■ **EXERCISE DETAILS**
Only one stretch of the data below should be repeated: the lines from the line containing "Surrogate-model predictions" through the line containing "interfacial work of separation: 2.98 J/m^2", inclusive, exactly as they are.

======== SUPPLIED INFORMATION

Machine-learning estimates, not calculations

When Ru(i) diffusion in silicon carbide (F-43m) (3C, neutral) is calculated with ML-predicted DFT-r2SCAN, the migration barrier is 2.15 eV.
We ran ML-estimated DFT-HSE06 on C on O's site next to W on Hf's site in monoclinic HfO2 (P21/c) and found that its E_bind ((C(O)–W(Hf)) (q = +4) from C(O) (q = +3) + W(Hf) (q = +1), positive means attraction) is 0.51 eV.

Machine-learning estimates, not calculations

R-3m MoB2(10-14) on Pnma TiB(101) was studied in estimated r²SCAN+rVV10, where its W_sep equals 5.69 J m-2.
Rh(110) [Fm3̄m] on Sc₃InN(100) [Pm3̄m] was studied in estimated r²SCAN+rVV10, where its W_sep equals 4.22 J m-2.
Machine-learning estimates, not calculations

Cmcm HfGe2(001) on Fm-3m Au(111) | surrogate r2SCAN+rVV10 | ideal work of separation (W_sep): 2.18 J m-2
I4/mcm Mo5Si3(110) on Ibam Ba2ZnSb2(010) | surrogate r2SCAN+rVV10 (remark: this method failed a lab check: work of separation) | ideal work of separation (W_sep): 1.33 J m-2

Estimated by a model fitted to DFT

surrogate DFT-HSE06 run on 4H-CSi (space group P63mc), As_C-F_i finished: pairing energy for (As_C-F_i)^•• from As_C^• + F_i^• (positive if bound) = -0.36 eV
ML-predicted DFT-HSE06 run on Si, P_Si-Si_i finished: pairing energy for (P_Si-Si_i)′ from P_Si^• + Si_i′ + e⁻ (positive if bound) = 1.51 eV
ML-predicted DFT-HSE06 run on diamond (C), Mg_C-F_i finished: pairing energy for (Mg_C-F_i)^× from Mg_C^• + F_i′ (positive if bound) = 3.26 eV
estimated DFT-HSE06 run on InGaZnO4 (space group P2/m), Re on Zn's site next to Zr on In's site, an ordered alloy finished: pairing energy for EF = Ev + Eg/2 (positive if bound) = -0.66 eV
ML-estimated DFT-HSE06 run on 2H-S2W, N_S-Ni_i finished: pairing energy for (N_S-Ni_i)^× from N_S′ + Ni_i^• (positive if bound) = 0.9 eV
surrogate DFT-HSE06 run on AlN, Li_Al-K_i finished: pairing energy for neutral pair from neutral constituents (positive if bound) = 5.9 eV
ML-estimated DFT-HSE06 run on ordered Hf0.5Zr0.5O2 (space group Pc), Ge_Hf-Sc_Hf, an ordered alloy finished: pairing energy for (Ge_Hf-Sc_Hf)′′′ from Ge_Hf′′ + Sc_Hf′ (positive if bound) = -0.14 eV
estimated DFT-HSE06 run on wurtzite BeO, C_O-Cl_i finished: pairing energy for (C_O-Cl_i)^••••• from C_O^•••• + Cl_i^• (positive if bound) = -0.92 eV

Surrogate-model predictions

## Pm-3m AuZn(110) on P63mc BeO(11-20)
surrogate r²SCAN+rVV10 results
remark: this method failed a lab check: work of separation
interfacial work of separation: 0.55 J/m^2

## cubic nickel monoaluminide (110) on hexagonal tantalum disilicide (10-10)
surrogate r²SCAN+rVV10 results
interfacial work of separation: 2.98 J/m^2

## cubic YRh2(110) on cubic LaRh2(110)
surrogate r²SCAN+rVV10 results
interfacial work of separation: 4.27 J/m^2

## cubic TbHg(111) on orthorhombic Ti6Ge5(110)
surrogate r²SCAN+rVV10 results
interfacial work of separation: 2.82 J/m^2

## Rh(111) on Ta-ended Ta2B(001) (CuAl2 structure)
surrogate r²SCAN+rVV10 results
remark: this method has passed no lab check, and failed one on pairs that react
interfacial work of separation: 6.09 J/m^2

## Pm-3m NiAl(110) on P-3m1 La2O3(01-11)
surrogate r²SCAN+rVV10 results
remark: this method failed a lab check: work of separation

================

■ **ANSWER TO THIS PROBLEM**
Surrogate-model predictions

## Pm-3m AuZn(110) on P63mc BeO(11-20)
surrogate r²SCAN+rVV10 results
remark: this method failed a lab check: work of separation
interfacial work of separation: 0.55 J/m^2

## cubic nickel monoaluminide (110) on hexagonal tantalum disilicide (10-10)
surrogate r²SCAN+rVV10 results
interfacial work of separation: 2.98 J/m^2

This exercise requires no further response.